→ What is being asked
Give back the full listing exactly as it appears below.

→ Data block
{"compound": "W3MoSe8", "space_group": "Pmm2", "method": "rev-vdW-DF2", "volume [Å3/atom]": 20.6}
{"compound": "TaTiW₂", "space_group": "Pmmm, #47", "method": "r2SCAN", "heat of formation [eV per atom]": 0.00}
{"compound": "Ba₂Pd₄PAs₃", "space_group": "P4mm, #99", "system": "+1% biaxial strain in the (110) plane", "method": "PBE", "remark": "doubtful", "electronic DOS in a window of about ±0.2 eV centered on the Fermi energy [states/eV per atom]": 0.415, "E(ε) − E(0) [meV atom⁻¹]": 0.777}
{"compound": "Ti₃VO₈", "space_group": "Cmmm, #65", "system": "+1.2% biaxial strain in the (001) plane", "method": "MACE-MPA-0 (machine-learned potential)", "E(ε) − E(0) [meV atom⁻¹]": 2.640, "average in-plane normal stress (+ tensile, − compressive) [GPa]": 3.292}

→ Exercise solution
{"compound": "W3MoSe8", "space_group": "Pmm2", "method": "rev-vdW-DF2", "volume [Å3/atom]": 20.6}
{"compound": "TaTiW₂", "space_group": "Pmmm, #47", "method": "r2SCAN", "heat of formation [eV per atom]": 0.00}
{"compound": "Ba₂Pd₄PAs₃", "space_group": "P4mm, #99", "system": "+1% biaxial strain in the (110) plane", "method": "PBE", "remark": "doubtful", "electronic DOS in a window of about ±0.2 eV centered on the Fermi energy [states/eV per atom]": 0.415, "E(ε) − E(0) [meV atom⁻¹]": 0.777}
{"compound": "Ti₃VO₈", "space_group": "Cmmm, #65", "system": "+1.2% biaxial strain in the (001) plane", "method": "MACE-MPA-0 (machine-learned potential)", "E(ε) − E(0) [meV atom⁻¹]": 2.640, "average in-plane normal stress (+ tensile, − compressive) [GPa]": 3.292}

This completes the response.